Problem to solve:
Repeat only the lines running from the beginning of the material through the line that contains "Calculations on tetragonal".
━━ Records provided
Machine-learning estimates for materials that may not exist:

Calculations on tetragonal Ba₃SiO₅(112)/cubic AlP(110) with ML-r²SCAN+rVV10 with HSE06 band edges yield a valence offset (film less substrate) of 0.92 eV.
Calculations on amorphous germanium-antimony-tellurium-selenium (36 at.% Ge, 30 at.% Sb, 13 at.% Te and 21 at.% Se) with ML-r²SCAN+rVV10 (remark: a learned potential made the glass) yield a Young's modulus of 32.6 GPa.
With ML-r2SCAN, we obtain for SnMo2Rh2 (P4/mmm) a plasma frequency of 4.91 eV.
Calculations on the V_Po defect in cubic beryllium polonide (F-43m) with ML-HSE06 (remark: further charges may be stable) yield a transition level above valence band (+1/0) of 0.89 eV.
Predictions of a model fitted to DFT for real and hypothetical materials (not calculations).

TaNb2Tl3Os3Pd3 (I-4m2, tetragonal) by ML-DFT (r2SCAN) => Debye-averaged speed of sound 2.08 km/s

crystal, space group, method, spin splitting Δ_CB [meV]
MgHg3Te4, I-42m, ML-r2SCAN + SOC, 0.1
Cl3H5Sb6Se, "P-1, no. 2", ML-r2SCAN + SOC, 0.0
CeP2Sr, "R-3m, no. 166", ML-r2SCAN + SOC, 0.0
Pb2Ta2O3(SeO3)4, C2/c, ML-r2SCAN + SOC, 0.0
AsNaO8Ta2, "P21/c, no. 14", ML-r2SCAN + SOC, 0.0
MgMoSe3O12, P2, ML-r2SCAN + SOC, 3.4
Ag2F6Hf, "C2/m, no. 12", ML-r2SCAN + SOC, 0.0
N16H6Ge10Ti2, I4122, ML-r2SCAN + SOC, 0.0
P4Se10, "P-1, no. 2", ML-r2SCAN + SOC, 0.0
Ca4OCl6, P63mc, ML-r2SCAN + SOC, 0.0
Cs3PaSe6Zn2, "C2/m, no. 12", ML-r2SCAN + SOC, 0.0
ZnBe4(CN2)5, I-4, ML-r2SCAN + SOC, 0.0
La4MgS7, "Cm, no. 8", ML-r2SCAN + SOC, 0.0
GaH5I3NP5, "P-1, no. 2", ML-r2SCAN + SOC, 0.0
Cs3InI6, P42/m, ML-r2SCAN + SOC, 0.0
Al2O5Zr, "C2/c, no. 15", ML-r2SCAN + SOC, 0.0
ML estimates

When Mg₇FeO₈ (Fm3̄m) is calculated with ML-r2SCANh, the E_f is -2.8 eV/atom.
━━━━
Answer to the problem:
Machine-learning estimates for materials that may not exist:

Calculations on tetragonal Ba₃SiO₅(112)/cubic AlP(110) with ML-r²SCAN+rVV10 with HSE06 band edges yield a valence offset (film less substrate) of 0.92 eV.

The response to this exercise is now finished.